§ **What the exercise asks**:
Given the records below, pull every line with the word "hypothetical" into the answer.

§ **Data**:
▬▬▬▬▬▬▬▬▬▬

Predictions of a model fitted to DFT for possibly hypothetical materials (not calculations).

HfFe6Ge4 (R-3m), neutral Hf-site vacancy, Hf-rich conditions
functional: ML-DFT (r2SCAN)
energy of formation: 2.2 eV

La3B2N4 (Immm), neutral La-site vacancy, La-rich conditions
functional: ML-DFT (r2SCAN)
energy of formation: 4.7 eV

K6Na2LiBi3 (Cmcm), neutral K-site vacancy, K-rich conditions
functional: ML-DFT (r2SCAN)
energy of formation: 1.2 eV

IrSi (Pm-3m), neutral Si-site vacancy, Si-rich conditions
functional: ML-DFT (r2SCAN)
energy of formation: -0.8 eV

TaS2 (Pbam), neutral S-site vacancy, S-rich conditions
functional: ML-r²SCAN+rVV10
energy of formation: 2.8 eV

double perovskite Gd2MgTiO6, neutral O-site vacancy, O-rich conditions
functional: ML-DFT (r2SCAN)
energy of formation: 6.7 eV

NbNi4Ru (F-43m), neutral Nb vacancy, Nb-rich
functional: ML-DFT (r2SCAN)
energy of formation: 3.4 eV

Ca3Rh3Si2 (Pnma), neutral Si-site vacancy, Si-rich conditions
functional: ML-DFT (r2SCAN)
energy of formation: 3.2 eV

LiEu4B3N6 (Im-3m), neutral N-site vacancy, N-rich conditions
functional: ML-DFT (r2SCAN)
energy of formation: 3.7 eV

LuGaO3 (Pnma), neutral O vacancy, O-rich
functional: ML-DFT (r2SCAN)
energy of formation: 5.9 eV

BaAlN (P4/nmm), neutral N-site vacancy, N-rich conditions
functional: ML-DFT (r2SCAN)
energy of formation: 2.2 eV

Ti6OC5 (P63/mcm), neutral C vacancy, C-rich
functional: ML-DFT (r2SCAN)
energy of formation: 0.9 eV

Sc2Ag2Sn (P42/mnm), neutral Ag-site vacancy, Ag-rich conditions
functional: ML-DFT (r2SCAN)
energy of formation: 0.9 eV

Ti2Ag2Ge2Ru4Pt (P1), neutral Ru vacancy, Ru-rich
functional: ML-DFT (r2SCAN)
energy of formation: 0.9 eV

RuIrO5 (P21/c), neutral O-site vacancy, O-rich conditions
functional: ML-r²SCAN+U
energy of formation: 1.9 eV

Ba(ClO3)2 (Pa-3), neutral Cl-site vacancy, Cl-rich conditions
functional: ML-DFT (r2SCAN)
energy of formation: 3.5 eV

Tb6Cd3Sn2Te19 (P21/c), neutral Cd vacancy, Cd-rich
functional: ML-r²SCAN+rVV10
energy of formation: 1.3 eV

WGe2 (I4/mmm), neutral W-site vacancy, W-rich conditions
functional: ML-DFT (r2SCAN)
energy of formation: 1.2 eV

Li5Ge3 (P63/mcm), neutral Ge vacancy, Ge-rich
functional: ML-DFT (r2SCAN)
energy of formation: 1.2 eV

K2CoGePt4Rh (Amm2), neutral Co vacancy, Co-rich
functional: ML-DFT (r2SCAN)
energy of formation: 0.7 eV

Cs4InBr5 (I4), neutral In-site vacancy, In-rich conditions
functional: ML-r²SCAN+rVV10
energy of formation: 1.3 eV

Sr5Te4Pd6Se20 (Fdd2), neutral Se-site vacancy, Se-rich conditions
functional: ML-DFT (r2SCAN)
energy of formation: 0.6 eV

Fe3GaSb (P-6m2), neutral Fe-site vacancy, Fe-rich conditions
functional: ML-DFT (r2SCAN)
energy of formation: 0.6 eV

Nb6VSn (Cmmm), neutral Sn-site vacancy, Sn-rich conditions
functional: ML-DFT (r2SCAN)
energy of formation: 3.7 eV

Neural-network predictions for real and hypothetical materials (not simulated directly):

We ran ML-DFT (r2SCAN) on Mg4AgSi2 (Cmmm) and found that its lowest plasma frequency is 4.72 eV.

We ran ML-DFT (r2SCAN) on InZnLa₂ (Pmm2) and found that its lowest plasma frequency is 2.60 eV.

We ran ML-DFT (r2SCAN) on CoAu₅Sc₄ (P4/mmm) and found that its unscreened plasma energy of free electrons is 4.48 eV.

When NiTiC (P-62m) is calculated with ML-DFT (r2SCAN), the reflectance (650 nm) is 47.3 %.

We ran ML-DFT (r2SCAN) on C₁₈Sc₆Cl₁₀ (P-1) and found that its r2SCAN gap without the coupling is 0.63 eV.

We ran ML-DFT (r2SCAN) on FeMn2ZrN (P4/mmm) and found that its spin polarisation at Fermi level is -23 %.

When LaHIBr (P6₃mc) is calculated with ML-r²SCAN+rVV10, the electron mass (along c) is 6.7 m_e.

We ran ML-r²SCAN+rVV10 on AlCsS₂ (C2/c) and found that its mean phonon frequency is 214 cm-1.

| Compound | Symmetry | System | Functional | Remark | Result |
|---|---|---|---|---|---|
| Sc₃Se₄ | C2/m | - | ML-r2SCAN, quasi-harmonic to first order | - | direction-averaged linear expansion coefficient α_L(300 K) computed with the r2SCAN functional 12.5 10⁻⁶/K |
| Fm-3m KBr(100) on I41/amd CaCrO4(110), fit 3 | - | - | ML-r2SCAN+rVV10 with HSE06 band edges | - | valence-band offset (KBr minus CaCrO₄) 1.52 eV |
| InAlAs₂(001)–RuAl interface | - | - | ML-r²SCAN | - | interfacial energy γ 1.03 J m-2 |
| amorphous Si1O1.22N0.52 on monolayer WS2 | - | - | ML-r2SCAN with hybrid band edges | a learned potential made the glass; this method failed a lab check | conduction-band offset (Si₁O₁.₂₂N₀.₅₂ minus WS₂) 2.35 eV |
| La2Pt2SnO9 | C2/m | (11-2) surface, from the bulk band edges | ML-r²SCAN | - | E_vac − E_VBM 5.64 eV |
| Hg₃OCl₄ | P2₁3 | (100) surface | ML-r²SCAN | - | surface energy γ 0.14 J m-2 |
| YHfPd₂ | Fm3̄m | neutral Pd-site vacancy (VPd), at the Pd-rich extreme | ML-r²SCAN | - | formation energy 1.93 eV |
| Sr(001)/LaScO₃(100) interface | - | - | ML-r2SCAN+rVV10 with HSE06 band edges | - | electron barrier height 1.25 eV |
Output of a DFT surrogate (not simulated directly):

When the titanium–vanadium anti-site defect pair in Sr6Ti5V (space group C2/m) (charge: 0) is calculated with ML-r2SCAN meta-GGA, the formation energy of a pair of neighbouring anti-site defects is 0.1 eV.
When a N_Te center in BiSiTe3 (space group R-3) is calculated with ML-r2SCAN+rVV10 with HSE06 band edges (remark: further charges may be stable), the E(0/−) - E_VBM is 0.0 eV.
We ran ML-r2SCAN meta-GGA on crystalline Ta3HfIr4 on top of Al2O3, with 2 O/nm² at the interface (remark: a learned potential made the glass; this method failed a lab check) and found that its effective work function is 4.4 eV.
When glassy Zr0.83P0.1Mg0.07O1.98 is calculated with ML-r2SCAN with HSE06's shift (remark: a learned potential made the glass; this method failed a lab check), the predicted optical band gap (Tauc) is 5.2 eV.
When TaSe2/single-layer phosphorene is calculated with ML-r2SCAN+rVV10, the unrelaxed work of separation W_sep is 0.3 J m⁻².
We ran ML-r2SCAN+rVV10 with HSE06 band edges on ZrC (100)/single-layer MoSSe (S side down) (remark: this method failed a lab check) and found that its n-type Schottky barrier height is 0.1 eV.
We ran ML-r2SCAN+rVV10 on the (11-20) surface of MgHgO2 (space group R-3m) and found that its ionization energy is 5.9 eV.
We ran ML-r2SCAN with HSE06's shift on glassy P0.62Al0.3Sn0.04Si0.04O2.16 (remark: a learned potential made the glass; this method failed a lab check) and found that its predicted optical band gap (Tauc) is 6.1 eV.
When the dilute limit of Ca doping in bcc wolfram is calculated with ML-r2SCAN meta-GGA, the heat of solution ΔH_sol from the pure element is 3.9 eV.
We ran ML-r2SCAN meta-GGA on Ag12V (space group Im-3) and found that its plasma frequency is 3.8 eV.
When O2Pd2Sr(010) surface (space group Cmmm) is calculated with ML-r2SCAN meta-GGA, the γ_surf is 0.9 J m⁻².
We ran ML-r2SCAN with HSE06 band edges on P on C's site in Al5C3N (space group P63mc) (in the growth that favours it most) (remark: further charges may be stable) and found that its ΔHf (EF = E_VBM + Eg/2) is 1.2 eV.
When amorphous Ge12Si3Te70Se15 is calculated with ML-r2SCAN+rVV10 (remark: a learned potential made the glass), the density ρ is 5.2 g cm⁻³.
We ran ML-r2SCAN+rVV10 on glassy Nb0.75In0.25O2.25 (remark: a learned potential made the glass) and found that its formation energy E_f is -2.7 eV atom⁻¹.
When Ba3CaLa4O16Sc4 (space group Pmma) is calculated with ML-r2SCAN+U, the hole effective mass is 3.0 m0.
When the Ba0.5Pb0.5Zr0.5Hf0.5O3/Sr0.5Pb0.5Hf0.75Sn0.25O3 heterojunction, strained to PbZrO3 (001) is calculated with an ML model of a dielectric-dependent hybrid + spin-orbit coupling (remark: this method failed a lab check), the CBM of the second layer relative to the first layer is 0.2 eV.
Predictions of a model fitted to DFT for possibly hypothetical materials

ML-r²SCAN+rVV10 gives a (010) slab of K<sub>2</sub>TiTeSe<sub>2</sub> (space group Cmcm) an ionization energy of 3.96 eV. ML-r²SCAN+rVV10 predicts that Ag₂HgI₂Se(010) surface (space group Cmc2₁) has an ionization energy of 5.94 eV. ML-r²SCAN+rVV10 predicts that a (111) slab of francium indium gallium fluoride (Fr<sub>2</sub>InGaF<sub>6</sub>) (space group Fm-3m) has an ionization energy of 5.01 eV. ML-r²SCAN+rVV10 predicts that the (110) surface of ZnTcO3 (space group Pnnm) has an ionization energy of 5.36 eV. ML-r²SCAN gives a (100) slab of Ba<sub>4</sub>Mg(SiN<sub>2</sub>)<sub>4</sub>F<sub>2</sub> (space group P2<sub>1</sub>/c) an ionization energy of 2.90 eV. ML-r²SCAN+rVV10 predicts that a (0001) slab of aluminium sulphide (Al<sub>2</sub>S<sub>3</sub>) (space group P321) has an ionization energy of 6.16 eV. ML-r²SCAN gives a (100) slab of gallium orthoniobate (GaNbO<sub>4</sub>) (space group P4<sub>3</sub>32) an ionization energy of 7.75 eV. ML-r²SCAN predicts that a (110) slab of Sb<sub>4</sub>(TeO<sub>4</sub>)(PO<sub>4</sub>)<sub>3</sub> (space group Cm) has an ionization energy of 6.67 eV. ML-r²SCAN predicts that a (11-20) slab of lanthanum yttriate (LaYO<sub>3</sub>) (space group P6<sub>3</sub>cm) has an ionization energy of 5.15 eV. ML-r²SCAN+rVV10 predicts that a (31-2) slab of CsCuSiS<sub>3</sub> (space group C2/m) has an ionization energy of 4.48 eV. ML-r²SCAN+rVV10 predicts that a (112) slab of Y<sub>6</sub>Mg<sub>3</sub>O<sub>2</sub>N<sub>2</sub>Se<sub>6</sub>Cl<sub>2</sub> (space group P-1) has an ionization energy of 5.25 eV. ML-r²SCAN+rVV10 predicts that a (10-10) slab of barium magnesium tungsten nitride (BaMg<sub>2</sub>WN<sub>4</sub>) (space group P3<sub>1</sub>21) has an ionization energy of 3.26 eV.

▬▬▬▬▬▬▬▬▬▬

§ **Output for this task**:
Predictions of a model fitted to DFT for possibly hypothetical materials (not calculations).
Neural-network predictions for real and hypothetical materials (not simulated directly):
Predictions of a model fitted to DFT for possibly hypothetical materials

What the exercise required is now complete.